WHAT TO DO>
Only one stretch of the data is wanted: the line containing "Calculated results with", the line containing "hybrid DFT =>", and every line between them, copied exactly.

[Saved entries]
○ ○ ○ ○ ○ ○ ○

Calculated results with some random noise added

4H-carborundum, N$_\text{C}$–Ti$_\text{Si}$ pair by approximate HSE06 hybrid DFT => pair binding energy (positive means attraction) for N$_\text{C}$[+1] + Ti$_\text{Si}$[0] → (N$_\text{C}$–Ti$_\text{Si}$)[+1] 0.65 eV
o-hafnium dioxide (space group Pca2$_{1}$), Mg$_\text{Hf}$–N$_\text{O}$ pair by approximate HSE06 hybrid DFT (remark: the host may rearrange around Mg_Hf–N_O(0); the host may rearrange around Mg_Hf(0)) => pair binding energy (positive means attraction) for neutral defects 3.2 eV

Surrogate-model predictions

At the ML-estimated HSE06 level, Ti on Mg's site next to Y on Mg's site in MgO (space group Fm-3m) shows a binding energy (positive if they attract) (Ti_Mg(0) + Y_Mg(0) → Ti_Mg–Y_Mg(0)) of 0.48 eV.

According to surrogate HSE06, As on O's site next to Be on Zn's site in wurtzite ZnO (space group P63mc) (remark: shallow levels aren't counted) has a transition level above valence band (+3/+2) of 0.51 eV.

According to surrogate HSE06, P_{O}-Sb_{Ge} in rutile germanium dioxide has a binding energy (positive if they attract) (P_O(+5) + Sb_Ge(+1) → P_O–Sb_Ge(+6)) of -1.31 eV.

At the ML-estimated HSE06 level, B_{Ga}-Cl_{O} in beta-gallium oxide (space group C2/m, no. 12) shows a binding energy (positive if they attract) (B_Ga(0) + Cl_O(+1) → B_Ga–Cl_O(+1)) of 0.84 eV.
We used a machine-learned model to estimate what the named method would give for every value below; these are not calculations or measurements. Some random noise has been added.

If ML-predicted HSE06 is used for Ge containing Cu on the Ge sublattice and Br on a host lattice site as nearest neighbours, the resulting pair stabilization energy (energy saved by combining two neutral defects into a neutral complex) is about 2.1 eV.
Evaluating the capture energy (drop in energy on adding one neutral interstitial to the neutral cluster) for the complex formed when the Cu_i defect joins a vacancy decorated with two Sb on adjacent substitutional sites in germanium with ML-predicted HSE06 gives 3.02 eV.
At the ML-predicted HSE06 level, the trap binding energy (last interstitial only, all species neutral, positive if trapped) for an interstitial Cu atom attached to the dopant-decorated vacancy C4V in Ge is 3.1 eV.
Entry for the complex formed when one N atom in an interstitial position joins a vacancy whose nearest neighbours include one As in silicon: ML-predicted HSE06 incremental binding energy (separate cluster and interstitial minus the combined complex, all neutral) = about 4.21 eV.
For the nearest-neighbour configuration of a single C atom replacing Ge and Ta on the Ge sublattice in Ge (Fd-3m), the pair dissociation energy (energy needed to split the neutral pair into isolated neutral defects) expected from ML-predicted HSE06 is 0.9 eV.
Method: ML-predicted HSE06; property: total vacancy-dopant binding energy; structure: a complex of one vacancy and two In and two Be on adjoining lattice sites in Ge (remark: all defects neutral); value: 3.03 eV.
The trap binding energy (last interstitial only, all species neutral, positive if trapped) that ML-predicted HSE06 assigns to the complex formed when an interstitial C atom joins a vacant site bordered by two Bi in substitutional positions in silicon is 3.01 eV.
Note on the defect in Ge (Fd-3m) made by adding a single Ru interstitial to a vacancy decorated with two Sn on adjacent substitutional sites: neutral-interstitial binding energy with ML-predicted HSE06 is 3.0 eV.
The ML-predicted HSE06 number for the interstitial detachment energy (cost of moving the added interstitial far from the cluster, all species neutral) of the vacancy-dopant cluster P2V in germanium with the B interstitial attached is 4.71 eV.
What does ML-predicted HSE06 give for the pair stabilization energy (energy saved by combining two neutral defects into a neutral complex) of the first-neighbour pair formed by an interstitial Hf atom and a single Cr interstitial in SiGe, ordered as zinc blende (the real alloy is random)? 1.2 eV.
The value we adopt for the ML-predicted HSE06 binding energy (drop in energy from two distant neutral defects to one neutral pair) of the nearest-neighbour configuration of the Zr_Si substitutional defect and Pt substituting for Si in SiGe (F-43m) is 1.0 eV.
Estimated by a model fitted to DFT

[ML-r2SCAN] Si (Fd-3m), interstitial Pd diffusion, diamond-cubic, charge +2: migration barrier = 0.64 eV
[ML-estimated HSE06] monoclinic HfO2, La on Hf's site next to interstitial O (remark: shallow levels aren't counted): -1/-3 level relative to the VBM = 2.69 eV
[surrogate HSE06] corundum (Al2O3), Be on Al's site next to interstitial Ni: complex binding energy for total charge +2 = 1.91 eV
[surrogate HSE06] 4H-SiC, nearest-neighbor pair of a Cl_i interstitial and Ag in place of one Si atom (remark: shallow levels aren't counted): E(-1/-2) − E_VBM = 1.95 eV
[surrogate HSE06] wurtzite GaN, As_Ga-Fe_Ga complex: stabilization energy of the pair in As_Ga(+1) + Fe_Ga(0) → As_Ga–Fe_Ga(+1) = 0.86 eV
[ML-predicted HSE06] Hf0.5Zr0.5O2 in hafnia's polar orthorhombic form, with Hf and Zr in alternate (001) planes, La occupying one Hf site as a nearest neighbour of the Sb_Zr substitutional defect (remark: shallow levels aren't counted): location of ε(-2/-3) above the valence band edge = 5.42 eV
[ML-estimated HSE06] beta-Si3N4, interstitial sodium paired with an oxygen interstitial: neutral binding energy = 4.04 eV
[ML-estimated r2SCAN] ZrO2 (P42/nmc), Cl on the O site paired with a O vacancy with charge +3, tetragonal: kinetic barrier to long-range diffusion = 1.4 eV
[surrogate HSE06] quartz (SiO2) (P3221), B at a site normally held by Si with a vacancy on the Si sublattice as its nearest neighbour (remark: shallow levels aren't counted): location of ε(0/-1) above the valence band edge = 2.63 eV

○ ○ ○ ○ ○ ○ ○

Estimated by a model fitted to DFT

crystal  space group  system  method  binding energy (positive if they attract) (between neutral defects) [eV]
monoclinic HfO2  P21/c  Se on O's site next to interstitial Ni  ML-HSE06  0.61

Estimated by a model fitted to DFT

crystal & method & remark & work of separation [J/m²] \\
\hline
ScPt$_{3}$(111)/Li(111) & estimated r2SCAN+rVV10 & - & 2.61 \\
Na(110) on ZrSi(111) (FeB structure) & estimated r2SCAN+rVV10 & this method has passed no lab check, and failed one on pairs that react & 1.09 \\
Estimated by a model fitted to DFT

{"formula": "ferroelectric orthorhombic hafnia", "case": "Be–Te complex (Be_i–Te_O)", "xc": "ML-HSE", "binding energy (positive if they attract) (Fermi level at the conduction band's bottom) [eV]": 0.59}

○ ○ ○ ○ ○ ○ ○

YOUR RESPONSE>
Calculated results with some random noise added

4H-carborundum, N$_\text{C}$–Ti$_\text{Si}$ pair by approximate HSE06 hybrid DFT => pair binding energy (positive means attraction) for N$_\text{C}$[+1] + Ti$_\text{Si}$[0] → (N$_\text{C}$–Ti$_\text{Si}$)[+1] 0.65 eV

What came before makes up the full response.